Below are lines of data, and only some are wanted. Please repeat exactly those from the line that has "Task: estimate the rev-vdW-DF2" through the line that has "Answer: harmonic free".

Stored items
*****

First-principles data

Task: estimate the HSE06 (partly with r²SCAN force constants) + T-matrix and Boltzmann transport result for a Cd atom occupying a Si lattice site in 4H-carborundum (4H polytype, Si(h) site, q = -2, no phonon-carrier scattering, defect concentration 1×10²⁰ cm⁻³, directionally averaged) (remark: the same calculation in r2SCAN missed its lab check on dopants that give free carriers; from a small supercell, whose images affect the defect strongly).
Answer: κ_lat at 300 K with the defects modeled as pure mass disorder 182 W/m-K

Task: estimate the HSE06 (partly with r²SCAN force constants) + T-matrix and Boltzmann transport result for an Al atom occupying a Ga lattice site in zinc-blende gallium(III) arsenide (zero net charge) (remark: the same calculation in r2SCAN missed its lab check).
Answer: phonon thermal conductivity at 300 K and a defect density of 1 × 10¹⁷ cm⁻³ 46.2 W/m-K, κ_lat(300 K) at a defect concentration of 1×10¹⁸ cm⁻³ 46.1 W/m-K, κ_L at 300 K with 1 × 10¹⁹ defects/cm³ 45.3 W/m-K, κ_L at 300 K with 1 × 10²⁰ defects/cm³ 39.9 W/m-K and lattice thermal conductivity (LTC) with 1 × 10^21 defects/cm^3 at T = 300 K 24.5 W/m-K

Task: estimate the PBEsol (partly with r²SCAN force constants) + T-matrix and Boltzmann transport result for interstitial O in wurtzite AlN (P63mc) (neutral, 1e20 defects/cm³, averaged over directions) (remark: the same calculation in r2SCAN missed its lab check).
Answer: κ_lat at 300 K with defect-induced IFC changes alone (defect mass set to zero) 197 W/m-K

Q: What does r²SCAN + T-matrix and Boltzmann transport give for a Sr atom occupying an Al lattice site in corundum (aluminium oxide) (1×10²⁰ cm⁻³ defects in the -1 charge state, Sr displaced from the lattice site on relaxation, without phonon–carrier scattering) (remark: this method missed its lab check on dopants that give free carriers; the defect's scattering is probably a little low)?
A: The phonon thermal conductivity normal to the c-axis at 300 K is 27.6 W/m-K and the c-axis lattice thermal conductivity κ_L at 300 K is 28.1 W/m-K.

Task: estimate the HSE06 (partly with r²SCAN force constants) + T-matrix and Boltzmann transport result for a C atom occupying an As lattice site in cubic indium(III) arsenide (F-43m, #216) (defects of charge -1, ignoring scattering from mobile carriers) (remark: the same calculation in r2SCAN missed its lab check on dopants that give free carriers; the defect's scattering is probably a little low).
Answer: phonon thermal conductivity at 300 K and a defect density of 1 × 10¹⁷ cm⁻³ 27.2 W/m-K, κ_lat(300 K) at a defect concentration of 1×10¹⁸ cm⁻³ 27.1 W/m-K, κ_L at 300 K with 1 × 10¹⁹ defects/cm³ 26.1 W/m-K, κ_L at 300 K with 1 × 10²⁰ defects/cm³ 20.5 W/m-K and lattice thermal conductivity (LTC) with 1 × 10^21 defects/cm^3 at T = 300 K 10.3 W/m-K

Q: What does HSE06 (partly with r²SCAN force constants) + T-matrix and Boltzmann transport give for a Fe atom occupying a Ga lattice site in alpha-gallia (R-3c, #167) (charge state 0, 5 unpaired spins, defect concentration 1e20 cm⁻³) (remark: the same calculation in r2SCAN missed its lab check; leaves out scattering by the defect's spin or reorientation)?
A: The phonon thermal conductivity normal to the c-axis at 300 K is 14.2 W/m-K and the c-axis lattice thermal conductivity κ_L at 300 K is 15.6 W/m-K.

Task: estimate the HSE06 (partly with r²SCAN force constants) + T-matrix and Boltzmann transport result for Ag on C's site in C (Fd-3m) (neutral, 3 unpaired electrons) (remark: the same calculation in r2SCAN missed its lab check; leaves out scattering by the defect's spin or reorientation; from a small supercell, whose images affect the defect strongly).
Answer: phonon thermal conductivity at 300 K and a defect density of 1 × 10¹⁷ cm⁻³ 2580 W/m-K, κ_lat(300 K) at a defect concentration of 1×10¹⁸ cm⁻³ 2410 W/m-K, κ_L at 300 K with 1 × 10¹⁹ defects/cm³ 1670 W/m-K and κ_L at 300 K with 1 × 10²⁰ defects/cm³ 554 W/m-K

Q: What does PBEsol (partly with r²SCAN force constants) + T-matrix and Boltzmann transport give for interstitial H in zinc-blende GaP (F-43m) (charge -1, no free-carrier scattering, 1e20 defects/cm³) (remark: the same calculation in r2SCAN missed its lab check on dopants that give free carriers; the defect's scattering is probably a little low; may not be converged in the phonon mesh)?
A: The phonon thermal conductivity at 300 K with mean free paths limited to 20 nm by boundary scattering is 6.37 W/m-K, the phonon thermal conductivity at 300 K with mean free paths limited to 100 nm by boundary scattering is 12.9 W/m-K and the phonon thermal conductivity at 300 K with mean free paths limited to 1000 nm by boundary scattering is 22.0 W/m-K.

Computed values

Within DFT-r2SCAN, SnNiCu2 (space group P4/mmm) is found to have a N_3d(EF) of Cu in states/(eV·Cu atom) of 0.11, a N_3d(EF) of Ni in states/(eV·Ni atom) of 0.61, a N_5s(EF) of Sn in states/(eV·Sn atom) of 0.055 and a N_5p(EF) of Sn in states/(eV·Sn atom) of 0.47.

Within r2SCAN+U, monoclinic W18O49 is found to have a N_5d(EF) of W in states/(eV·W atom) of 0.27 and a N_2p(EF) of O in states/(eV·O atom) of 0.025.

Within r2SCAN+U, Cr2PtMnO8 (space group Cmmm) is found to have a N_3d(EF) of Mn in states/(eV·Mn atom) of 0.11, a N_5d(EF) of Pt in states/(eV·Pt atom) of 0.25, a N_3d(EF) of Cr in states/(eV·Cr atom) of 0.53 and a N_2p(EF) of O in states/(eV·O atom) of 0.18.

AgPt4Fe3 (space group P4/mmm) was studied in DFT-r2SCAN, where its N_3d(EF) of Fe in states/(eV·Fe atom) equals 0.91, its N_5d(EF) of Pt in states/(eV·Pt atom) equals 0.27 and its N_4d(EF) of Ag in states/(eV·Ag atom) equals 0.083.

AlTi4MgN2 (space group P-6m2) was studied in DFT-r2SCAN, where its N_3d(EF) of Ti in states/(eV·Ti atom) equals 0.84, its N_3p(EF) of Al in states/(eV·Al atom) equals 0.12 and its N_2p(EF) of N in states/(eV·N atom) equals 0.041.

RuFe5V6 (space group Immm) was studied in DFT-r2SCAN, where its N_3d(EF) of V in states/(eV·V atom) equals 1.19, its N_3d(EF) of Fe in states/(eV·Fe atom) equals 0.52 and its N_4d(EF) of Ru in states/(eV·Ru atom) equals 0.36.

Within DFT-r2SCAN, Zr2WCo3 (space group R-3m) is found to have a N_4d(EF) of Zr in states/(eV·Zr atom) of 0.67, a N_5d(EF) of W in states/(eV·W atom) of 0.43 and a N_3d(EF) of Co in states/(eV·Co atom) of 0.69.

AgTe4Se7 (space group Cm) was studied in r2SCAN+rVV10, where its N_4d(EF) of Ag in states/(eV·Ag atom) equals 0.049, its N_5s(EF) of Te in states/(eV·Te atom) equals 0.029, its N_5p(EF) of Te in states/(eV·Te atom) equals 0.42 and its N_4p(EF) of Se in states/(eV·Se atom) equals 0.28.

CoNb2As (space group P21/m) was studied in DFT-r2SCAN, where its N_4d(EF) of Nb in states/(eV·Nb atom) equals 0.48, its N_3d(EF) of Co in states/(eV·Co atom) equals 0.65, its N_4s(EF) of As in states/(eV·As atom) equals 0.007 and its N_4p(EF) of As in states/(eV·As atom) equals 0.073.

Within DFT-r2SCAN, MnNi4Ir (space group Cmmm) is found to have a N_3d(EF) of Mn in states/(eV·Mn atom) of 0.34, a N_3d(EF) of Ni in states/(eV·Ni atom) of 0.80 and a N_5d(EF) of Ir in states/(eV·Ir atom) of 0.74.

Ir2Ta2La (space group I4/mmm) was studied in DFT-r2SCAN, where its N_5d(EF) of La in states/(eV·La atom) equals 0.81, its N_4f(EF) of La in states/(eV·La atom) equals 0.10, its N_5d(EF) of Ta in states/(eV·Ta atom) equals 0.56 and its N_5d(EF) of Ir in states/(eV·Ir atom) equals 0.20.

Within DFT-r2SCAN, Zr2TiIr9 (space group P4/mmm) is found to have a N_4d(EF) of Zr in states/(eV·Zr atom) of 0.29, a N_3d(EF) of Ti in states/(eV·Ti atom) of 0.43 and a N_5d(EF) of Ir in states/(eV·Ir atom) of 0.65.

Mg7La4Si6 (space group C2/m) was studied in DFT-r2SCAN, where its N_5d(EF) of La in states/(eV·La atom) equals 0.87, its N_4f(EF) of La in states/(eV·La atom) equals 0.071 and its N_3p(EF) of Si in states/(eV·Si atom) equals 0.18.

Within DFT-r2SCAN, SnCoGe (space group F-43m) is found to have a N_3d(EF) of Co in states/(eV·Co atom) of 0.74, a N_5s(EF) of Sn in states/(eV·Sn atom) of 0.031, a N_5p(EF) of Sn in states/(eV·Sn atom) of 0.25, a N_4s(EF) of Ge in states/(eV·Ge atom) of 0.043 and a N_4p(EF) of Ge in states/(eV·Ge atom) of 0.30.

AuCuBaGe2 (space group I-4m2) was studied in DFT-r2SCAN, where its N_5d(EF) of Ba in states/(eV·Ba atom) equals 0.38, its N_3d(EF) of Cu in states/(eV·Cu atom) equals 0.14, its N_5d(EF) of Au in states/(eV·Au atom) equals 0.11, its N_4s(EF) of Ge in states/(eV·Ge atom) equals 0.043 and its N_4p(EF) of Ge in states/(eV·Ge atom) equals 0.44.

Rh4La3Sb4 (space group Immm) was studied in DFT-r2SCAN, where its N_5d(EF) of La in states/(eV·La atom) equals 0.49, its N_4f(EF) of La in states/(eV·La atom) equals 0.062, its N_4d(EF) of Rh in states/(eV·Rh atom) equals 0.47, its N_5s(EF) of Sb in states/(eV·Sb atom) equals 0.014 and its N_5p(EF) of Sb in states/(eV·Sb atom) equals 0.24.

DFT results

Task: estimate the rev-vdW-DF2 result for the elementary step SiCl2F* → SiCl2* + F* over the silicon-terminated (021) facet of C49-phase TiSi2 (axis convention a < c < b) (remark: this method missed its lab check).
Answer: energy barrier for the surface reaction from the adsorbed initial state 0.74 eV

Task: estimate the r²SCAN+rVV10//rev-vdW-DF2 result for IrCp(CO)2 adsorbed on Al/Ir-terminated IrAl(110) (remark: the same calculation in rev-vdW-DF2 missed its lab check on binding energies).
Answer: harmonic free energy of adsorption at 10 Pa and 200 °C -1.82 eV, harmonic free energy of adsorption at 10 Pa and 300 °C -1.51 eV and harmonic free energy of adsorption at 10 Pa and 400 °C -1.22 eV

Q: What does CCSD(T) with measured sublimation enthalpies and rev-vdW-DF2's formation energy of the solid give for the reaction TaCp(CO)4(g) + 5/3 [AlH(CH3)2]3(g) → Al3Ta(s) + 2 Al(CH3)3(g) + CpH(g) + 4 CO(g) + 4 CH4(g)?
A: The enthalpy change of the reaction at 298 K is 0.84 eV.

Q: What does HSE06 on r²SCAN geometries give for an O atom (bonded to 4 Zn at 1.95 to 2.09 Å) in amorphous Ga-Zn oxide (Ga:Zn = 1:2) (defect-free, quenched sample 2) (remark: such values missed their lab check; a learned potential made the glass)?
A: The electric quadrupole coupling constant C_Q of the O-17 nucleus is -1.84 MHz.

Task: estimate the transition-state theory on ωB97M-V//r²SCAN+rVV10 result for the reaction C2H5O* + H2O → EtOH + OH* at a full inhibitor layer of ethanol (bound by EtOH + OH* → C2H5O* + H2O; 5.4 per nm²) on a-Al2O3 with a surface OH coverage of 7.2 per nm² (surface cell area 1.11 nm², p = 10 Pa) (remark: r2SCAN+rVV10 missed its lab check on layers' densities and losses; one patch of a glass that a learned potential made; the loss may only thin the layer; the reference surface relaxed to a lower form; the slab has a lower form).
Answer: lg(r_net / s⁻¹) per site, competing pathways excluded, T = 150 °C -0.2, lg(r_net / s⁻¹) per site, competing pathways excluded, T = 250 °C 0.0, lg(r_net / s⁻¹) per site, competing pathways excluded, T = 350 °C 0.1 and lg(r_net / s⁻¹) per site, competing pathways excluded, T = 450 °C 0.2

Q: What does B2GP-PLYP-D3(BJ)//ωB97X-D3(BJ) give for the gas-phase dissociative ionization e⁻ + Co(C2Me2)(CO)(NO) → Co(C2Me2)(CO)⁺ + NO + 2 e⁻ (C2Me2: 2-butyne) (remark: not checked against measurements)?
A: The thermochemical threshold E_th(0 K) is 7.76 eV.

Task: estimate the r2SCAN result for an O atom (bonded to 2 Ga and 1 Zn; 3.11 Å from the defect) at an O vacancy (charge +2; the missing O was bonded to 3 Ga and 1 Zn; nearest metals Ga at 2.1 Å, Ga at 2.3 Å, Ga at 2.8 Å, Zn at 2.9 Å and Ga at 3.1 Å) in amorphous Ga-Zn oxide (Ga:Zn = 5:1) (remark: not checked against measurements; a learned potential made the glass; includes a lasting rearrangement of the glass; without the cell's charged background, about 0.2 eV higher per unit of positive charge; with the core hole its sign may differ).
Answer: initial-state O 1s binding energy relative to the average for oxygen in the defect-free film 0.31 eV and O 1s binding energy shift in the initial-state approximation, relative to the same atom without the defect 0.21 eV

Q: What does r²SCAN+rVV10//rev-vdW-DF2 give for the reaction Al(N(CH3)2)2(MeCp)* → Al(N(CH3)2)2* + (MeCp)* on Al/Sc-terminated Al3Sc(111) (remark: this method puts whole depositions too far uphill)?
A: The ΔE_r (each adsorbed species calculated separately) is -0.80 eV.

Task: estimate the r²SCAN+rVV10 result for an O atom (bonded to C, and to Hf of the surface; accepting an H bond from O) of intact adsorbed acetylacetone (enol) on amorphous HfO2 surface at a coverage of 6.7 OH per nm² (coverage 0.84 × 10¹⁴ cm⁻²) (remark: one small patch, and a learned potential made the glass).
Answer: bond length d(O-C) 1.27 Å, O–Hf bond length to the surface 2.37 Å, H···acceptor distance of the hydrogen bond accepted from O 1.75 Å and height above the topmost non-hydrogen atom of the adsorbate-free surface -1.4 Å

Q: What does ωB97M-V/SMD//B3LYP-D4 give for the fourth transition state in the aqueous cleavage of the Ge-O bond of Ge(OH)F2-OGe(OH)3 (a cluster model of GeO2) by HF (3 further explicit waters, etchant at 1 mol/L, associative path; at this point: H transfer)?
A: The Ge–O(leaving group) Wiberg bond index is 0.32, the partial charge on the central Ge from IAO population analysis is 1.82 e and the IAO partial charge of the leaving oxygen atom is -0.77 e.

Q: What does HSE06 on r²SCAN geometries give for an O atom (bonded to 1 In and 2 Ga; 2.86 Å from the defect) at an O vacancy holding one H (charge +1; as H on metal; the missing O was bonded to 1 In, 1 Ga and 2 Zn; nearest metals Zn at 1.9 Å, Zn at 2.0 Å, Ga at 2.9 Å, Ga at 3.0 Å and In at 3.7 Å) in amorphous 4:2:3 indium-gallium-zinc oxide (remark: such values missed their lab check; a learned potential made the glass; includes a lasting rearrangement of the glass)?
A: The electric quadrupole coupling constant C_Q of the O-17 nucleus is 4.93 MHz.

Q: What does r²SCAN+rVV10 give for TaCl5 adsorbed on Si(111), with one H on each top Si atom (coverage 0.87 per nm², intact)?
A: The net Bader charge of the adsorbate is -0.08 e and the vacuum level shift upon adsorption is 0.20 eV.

*****

▶ _SOLUTION BELOW_:
Task: estimate the rev-vdW-DF2 result for the elementary step SiCl2F* → SiCl2* + F* over the silicon-terminated (021) facet of C49-phase TiSi2 (axis convention a < c < b) (remark: this method missed its lab check).
Answer: energy barrier for the surface reaction from the adsorbed initial state 0.74 eV

Task: estimate the r²SCAN+rVV10//rev-vdW-DF2 result for IrCp(CO)2 adsorbed on Al/Ir-terminated IrAl(110) (remark: the same calculation in rev-vdW-DF2 missed its lab check on binding energies).
Answer: harmonic free energy of adsorption at 10 Pa and 200 °C -1.82 eV, harmonic free energy of adsorption at 10 Pa and 300 °C -1.51 eV and harmonic free energy of adsorption at 10 Pa and 400 °C -1.22 eV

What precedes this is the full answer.